# [Your assignment]
If a line in the records below contains the word "compounds", copy it out.

# [Source records]
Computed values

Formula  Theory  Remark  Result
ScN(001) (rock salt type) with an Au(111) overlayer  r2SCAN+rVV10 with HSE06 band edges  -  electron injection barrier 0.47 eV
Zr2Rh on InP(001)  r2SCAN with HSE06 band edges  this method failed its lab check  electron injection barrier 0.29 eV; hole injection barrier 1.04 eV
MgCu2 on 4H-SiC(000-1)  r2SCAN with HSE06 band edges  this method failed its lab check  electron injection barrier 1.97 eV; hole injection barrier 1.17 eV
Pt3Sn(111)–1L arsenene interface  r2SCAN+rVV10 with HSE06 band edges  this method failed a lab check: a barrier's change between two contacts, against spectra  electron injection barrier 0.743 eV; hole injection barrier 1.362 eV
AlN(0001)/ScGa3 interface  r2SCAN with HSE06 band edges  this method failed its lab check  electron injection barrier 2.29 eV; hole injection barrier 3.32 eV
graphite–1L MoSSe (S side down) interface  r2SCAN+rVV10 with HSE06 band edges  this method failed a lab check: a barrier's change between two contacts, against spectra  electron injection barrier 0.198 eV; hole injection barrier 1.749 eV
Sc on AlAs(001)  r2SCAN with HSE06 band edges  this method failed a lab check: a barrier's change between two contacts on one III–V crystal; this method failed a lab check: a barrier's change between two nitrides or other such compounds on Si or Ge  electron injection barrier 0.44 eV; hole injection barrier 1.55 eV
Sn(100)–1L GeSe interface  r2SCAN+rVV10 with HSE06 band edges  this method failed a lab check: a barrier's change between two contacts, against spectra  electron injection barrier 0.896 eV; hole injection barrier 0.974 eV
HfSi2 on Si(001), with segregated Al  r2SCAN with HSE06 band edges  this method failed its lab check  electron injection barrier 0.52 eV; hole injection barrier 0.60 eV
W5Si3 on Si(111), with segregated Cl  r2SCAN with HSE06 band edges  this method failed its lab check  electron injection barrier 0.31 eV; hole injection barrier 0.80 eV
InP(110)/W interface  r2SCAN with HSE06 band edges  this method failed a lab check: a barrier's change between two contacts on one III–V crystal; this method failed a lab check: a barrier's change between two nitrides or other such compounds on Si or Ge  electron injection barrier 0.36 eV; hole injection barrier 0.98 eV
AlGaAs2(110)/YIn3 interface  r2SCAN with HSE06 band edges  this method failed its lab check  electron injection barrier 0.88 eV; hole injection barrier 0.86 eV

# [Written response]
Sc on AlAs(001)  r2SCAN with HSE06 band edges  this method failed a lab check: a barrier's change between two contacts on one III–V crystal; this method failed a lab check: a barrier's change between two nitrides or other such compounds on Si or Ge  electron injection barrier 0.44 eV; hole injection barrier 1.55 eV
InP(110)/W interface  r2SCAN with HSE06 band edges  this method failed a lab check: a barrier's change between two contacts on one III–V crystal; this method failed a lab check: a barrier's change between two nitrides or other such compounds on Si or Ge  electron injection barrier 0.36 eV; hole injection barrier 0.98 eV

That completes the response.